# ASSIGNMENT:
Count how many lines below include the word "without". Answer with a number only.

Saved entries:
Bi₂O₆Sc in P-62m by r²SCAN -> density 9.38 g/cc, energy relative to competing phases 278 meV per atom, cohesive energy per atom 4.35 eV per atom, electronic density of states at the Fermi level N(EF) 0.22 per eV per atom
Na₂NiO₂ in I4/mmm by r2SCAN+U -> density 3.27 g/cc, energy relative to competing phases 56 meV per atom
zirconium(IV) sulfide (ZrS₂) in P2₁/m, without spin polarization by r2SCAN+rVV10 -> density 4.24 g/cc, cohesive energy per atom 5.83 eV per atom [experiment: ZrS2 (P-3m1): density = 3.81 g/cm³, cohesive energy = 5.98 eV per atom (heats of formation)]
CoN₅Ti₂Y₂ in C2/m by r²SCAN -> density 5.78 g/cc, energy relative to competing phases 123 meV per atom, cohesive energy per atom 6.10 eV per atom, electronic density of states at the Fermi level N(EF) 0.09 per eV per atom
Rh2Se3 in Pbcn, no spin by r2SCAN+rVV10 -> density 8.11 g/cc, cohesive energy per atom 4.47 eV per atom, electronic density of states at the Fermi level N(EF) 0.065 per eV per atom
AlCuMgTe₃ in P2₁/c by r2SCAN+rVV10 -> density 5.15 g/cc, energy relative to competing phases 96 meV per atom, cohesive energy per atom 3.38 eV per atom
GaNO₄Sn in Pc by r2SCAN+rVV10 -> density 5.14 g/cc, energy relative to competing phases 482 meV per atom, cohesive energy per atom 4.39 eV per atom
Fe₃W in P6₃/mmc, without spin polarization by r²SCAN -> density 12.85 g/cc, cohesive energy per atom 4.99 eV per atom, electronic density of states at the Fermi level N(EF) 1.536 per eV per atom
nickel aluminum oxide (NiAl₂O₄) in I-42d by r²SCAN -> density 4.53 g/cc, energy relative to competing phases -10 meV per atom, cohesive energy per atom 6.02 eV per atom [experiment: NiAl2O4 (spinel, Fd-3m): density = 4.52 g/cm³ (X-ray density)]
GaMn₂N₆YZr₂ in Cm by r²SCAN -> density 5.77 g/cc, energy relative to competing phases 110 meV per atom, cohesive energy per atom 5.67 eV per atom
AuBO2 in I-4m2 by r²SCAN -> density 9.94 g/cc, energy relative to competing phases 282 meV per atom, cohesive energy per atom 5.16 eV per atom
Cu₃Li₇Na₄SiTe₉ in C222₁ by HSEsol -> density 4.42 g/cc, energy relative to competing phases 52 meV per atom
FeMnSi₅ in Pm by r²SCAN -> density 4.54 g/cc, energy relative to competing phases 71 meV per atom, cohesive energy per atom 4.61 eV per atom, electronic density of states at the Fermi level N(EF) 0.30 per eV per atom
Mn₃S₄Sr in P2/c by r²SCAN -> density 3.32 g/cc, cohesive energy per atom 4.27 eV per atom
N₄Nb₃ in C2/c, without spin polarization by r²SCAN -> density 6.92 g/cc, cohesive energy per atom 6.69 eV per atom, electronic density of states at the Fermi level N(EF) 0.174 per eV per atom
Co₄Mo₄Si₇ in I4/mmm by r²SCAN -> density 7.38 g/cc, energy relative to competing phases 23 meV per atom, cohesive energy per atom 5.37 eV per atom, electronic density of states at the Fermi level N(EF) 0.47 per eV per atom
Ge₃SiTe₅ in Pc by r2SCAN+rVV10 -> density 5.55 g/cc, energy relative to competing phases 37 meV per atom, cohesive energy per atom 3.32 eV per atom, electronic density of states at the Fermi level N(EF) 0.12 per eV per atom
FeSnSe3 in P-1 by r2SCAN+rVV10 -> density 5.90 g/cc, energy relative to competing phases 98 meV per atom, cohesive energy per atom 3.63 eV per atom
Mg₃O₅Ru in Pmma by r²SCAN -> density 4.43 g/cc, energy relative to competing phases 45 meV per atom, cohesive energy per atom 5.18 eV per atom
CrS₆Ti₂V₂ in R-3 by r²SCAN -> density 3.98 g/cc, energy relative to competing phases 42 meV per atom, cohesive energy per atom 4.99 eV per atom, electronic density of states at the Fermi level N(EF) 0.36 per eV per atom
CTiV₂ in P4/nmm by r²SCAN -> density 5.49 g/cc, energy relative to competing phases 29 meV per atom, cohesive energy per atom 5.90 eV per atom, electronic density of states at the Fermi level N(EF) 0.67 per eV per atom
As₂Mn₂Mo in Cm by r2SCAN+rVV10 -> density 7.28 g/cc, cohesive energy per atom 4.15 eV per atom, electronic density of states at the Fermi level N(EF) 0.36 per eV per atom
AlMg₃N₄Sc in C2/c by r²SCAN -> density 3.18 g/cc, cohesive energy per atom 4.89 eV per atom
Mn₂O₄V in Cm by r2SCAN+U -> density 4.76 g/cc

# REPLY TO THE EXERCISE:
3